# Exercise prompt
Lines from the line with "elastic modulus [GPa]" to the line with "CaHN = 3.26, 471" in the entries below, and only those, must be output exactly, with both ends included.

[Stored items]

* * *

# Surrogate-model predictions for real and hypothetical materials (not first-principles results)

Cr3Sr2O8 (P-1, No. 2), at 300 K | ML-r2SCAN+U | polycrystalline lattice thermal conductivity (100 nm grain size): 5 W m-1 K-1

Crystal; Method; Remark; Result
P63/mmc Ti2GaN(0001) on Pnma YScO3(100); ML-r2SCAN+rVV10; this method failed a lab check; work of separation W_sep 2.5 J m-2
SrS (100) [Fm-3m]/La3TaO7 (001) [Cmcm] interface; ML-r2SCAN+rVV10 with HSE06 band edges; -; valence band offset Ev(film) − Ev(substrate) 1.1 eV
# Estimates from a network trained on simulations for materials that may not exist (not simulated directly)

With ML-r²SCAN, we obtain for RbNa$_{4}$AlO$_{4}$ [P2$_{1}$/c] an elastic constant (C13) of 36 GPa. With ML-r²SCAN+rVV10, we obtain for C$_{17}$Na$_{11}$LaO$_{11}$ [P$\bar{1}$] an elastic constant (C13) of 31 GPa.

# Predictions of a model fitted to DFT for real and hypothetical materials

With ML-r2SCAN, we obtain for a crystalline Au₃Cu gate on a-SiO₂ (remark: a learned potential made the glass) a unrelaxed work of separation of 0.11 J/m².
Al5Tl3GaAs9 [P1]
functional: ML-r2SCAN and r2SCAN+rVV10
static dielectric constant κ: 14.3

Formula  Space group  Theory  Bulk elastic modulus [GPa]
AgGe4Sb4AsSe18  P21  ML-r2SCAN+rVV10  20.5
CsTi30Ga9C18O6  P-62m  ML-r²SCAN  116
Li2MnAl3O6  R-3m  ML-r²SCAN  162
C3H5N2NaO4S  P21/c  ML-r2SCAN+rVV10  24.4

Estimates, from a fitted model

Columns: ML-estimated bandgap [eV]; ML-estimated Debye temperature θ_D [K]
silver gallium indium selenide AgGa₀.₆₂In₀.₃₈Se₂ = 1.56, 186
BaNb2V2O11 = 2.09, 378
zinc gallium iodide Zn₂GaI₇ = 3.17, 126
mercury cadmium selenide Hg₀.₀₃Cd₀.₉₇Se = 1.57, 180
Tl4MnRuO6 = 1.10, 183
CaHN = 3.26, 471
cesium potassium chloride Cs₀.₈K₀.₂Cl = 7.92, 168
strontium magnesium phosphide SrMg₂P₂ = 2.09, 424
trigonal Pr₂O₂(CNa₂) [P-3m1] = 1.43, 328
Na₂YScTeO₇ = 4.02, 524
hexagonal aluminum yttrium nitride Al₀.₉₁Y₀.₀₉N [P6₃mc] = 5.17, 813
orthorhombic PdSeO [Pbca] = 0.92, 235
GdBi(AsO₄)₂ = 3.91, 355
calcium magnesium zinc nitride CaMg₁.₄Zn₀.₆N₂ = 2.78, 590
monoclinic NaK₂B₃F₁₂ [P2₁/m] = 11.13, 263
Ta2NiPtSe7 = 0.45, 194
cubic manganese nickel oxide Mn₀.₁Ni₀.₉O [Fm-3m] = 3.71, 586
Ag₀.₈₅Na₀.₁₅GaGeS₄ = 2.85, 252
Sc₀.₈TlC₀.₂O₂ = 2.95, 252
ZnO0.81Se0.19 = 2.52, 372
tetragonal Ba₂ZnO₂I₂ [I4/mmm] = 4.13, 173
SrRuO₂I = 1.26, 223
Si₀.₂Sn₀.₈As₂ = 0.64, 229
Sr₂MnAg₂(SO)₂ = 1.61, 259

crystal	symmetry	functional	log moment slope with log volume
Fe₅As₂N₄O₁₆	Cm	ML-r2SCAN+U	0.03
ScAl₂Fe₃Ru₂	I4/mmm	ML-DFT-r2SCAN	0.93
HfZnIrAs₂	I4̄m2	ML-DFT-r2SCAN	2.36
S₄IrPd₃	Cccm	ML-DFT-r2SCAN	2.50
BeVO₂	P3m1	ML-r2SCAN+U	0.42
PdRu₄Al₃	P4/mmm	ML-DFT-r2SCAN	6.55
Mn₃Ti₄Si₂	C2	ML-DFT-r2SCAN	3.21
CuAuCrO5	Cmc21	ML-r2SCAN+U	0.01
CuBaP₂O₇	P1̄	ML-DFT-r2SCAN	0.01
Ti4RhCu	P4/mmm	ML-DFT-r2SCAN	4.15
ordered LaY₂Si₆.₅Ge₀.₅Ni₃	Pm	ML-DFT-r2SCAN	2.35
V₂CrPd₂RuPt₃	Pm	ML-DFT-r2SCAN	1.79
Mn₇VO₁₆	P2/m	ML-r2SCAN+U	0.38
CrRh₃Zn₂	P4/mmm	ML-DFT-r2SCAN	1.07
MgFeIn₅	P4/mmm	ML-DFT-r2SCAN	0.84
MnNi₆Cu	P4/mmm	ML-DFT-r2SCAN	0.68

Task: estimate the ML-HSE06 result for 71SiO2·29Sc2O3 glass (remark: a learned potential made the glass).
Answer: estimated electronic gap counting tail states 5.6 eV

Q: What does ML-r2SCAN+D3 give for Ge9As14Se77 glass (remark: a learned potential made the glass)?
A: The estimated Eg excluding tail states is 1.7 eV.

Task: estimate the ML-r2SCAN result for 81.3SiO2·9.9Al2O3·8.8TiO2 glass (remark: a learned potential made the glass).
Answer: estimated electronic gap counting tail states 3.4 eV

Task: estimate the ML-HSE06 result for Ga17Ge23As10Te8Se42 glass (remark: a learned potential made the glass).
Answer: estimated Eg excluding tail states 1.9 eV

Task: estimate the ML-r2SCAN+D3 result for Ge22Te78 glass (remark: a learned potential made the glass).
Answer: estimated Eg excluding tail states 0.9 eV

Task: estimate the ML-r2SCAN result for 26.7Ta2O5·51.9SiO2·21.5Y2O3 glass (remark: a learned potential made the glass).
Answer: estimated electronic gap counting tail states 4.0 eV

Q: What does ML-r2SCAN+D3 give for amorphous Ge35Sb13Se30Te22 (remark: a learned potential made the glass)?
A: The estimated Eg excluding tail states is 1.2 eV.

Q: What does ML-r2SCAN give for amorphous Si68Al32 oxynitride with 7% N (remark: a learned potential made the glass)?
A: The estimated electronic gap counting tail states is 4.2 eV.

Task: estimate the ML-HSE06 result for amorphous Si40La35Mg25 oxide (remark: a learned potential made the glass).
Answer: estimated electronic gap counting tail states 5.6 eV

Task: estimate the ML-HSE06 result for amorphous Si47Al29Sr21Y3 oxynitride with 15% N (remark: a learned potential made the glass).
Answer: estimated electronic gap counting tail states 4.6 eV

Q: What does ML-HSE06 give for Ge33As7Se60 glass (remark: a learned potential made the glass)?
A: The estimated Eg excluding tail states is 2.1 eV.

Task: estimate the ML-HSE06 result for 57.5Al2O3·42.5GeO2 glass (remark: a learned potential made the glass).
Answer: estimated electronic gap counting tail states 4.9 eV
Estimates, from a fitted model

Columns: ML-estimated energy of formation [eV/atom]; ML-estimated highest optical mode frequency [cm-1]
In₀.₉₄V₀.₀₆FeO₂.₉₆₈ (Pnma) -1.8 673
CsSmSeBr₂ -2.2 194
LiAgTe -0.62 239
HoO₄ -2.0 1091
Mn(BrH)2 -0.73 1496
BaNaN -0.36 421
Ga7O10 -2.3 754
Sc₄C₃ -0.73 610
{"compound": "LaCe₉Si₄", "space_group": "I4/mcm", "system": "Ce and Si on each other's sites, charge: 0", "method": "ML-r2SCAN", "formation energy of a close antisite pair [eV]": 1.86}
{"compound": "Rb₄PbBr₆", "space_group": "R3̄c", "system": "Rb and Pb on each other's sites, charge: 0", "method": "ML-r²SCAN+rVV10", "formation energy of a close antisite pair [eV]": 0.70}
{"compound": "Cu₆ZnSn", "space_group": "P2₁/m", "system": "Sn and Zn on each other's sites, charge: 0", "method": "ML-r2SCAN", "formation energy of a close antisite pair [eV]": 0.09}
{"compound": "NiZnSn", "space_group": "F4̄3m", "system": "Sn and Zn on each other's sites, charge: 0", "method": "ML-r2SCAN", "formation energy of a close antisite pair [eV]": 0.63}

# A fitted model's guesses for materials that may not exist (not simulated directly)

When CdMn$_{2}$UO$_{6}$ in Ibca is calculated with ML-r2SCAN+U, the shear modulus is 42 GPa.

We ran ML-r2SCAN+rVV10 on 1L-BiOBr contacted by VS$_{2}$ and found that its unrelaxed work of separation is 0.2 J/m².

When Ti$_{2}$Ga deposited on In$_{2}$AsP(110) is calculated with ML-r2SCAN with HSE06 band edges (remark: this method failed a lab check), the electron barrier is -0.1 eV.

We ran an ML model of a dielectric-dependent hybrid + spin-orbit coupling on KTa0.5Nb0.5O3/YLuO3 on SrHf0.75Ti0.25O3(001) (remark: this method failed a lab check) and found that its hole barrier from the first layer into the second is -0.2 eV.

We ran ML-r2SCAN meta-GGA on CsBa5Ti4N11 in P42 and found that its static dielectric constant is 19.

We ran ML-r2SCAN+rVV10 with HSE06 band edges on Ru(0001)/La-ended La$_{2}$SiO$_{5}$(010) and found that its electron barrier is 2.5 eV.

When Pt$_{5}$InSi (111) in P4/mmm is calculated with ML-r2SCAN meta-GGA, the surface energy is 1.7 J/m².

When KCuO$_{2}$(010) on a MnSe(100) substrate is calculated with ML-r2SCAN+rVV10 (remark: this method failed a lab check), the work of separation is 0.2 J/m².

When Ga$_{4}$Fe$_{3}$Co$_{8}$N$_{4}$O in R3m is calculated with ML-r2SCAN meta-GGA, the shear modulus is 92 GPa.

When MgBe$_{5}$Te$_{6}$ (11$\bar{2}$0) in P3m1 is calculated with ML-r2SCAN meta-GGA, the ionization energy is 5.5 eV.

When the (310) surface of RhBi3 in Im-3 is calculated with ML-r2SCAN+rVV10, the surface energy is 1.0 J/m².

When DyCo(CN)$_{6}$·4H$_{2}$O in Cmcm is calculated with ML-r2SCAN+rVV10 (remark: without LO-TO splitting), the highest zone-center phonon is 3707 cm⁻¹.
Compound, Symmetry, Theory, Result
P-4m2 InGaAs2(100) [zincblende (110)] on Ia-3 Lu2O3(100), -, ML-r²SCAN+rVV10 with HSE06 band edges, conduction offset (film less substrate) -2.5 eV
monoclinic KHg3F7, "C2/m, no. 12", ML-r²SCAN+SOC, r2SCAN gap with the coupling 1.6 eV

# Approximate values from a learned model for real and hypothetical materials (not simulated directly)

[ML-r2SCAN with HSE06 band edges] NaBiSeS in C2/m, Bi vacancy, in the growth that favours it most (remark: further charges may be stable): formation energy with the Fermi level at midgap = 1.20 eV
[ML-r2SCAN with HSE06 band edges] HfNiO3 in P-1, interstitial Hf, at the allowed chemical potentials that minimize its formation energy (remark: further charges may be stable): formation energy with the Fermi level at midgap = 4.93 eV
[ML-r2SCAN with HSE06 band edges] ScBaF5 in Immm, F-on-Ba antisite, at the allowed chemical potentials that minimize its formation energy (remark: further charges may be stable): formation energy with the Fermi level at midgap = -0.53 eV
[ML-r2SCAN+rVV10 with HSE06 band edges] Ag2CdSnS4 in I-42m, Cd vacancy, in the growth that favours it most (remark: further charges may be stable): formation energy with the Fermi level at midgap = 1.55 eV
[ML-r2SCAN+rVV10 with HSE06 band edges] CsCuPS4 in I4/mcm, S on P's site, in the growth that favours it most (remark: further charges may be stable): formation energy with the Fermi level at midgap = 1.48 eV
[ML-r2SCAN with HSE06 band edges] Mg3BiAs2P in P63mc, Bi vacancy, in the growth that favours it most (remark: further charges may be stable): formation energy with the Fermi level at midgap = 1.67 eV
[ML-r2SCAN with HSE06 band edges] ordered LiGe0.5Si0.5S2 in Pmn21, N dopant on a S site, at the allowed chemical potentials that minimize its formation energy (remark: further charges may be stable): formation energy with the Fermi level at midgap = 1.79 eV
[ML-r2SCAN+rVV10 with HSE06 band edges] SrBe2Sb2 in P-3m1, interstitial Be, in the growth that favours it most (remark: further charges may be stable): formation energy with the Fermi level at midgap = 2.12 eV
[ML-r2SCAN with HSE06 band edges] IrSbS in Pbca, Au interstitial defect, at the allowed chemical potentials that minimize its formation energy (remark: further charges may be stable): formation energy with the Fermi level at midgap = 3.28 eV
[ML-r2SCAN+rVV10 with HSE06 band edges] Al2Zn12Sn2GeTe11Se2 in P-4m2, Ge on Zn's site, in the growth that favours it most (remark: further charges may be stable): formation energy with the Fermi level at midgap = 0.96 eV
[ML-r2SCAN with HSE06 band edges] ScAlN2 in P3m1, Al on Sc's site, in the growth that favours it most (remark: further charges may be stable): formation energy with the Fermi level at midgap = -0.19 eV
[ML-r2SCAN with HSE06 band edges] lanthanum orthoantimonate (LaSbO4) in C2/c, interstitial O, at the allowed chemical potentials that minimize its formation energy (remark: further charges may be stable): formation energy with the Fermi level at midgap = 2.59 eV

* * *

# Result below
Formula  Space group  Theory  Bulk elastic modulus [GPa]
AgGe4Sb4AsSe18  P21  ML-r2SCAN+rVV10  20.5
CsTi30Ga9C18O6  P-62m  ML-r²SCAN  116
Li2MnAl3O6  R-3m  ML-r²SCAN  162
C3H5N2NaO4S  P21/c  ML-r2SCAN+rVV10  24.4

Estimates, from a fitted model

Columns: ML-estimated bandgap [eV]; ML-estimated Debye temperature θ_D [K]
silver gallium indium selenide AgGa₀.₆₂In₀.₃₈Se₂ = 1.56, 186
BaNb2V2O11 = 2.09, 378
zinc gallium iodide Zn₂GaI₇ = 3.17, 126
mercury cadmium selenide Hg₀.₀₃Cd₀.₉₇Se = 1.57, 180
Tl4MnRuO6 = 1.10, 183
CaHN = 3.26, 471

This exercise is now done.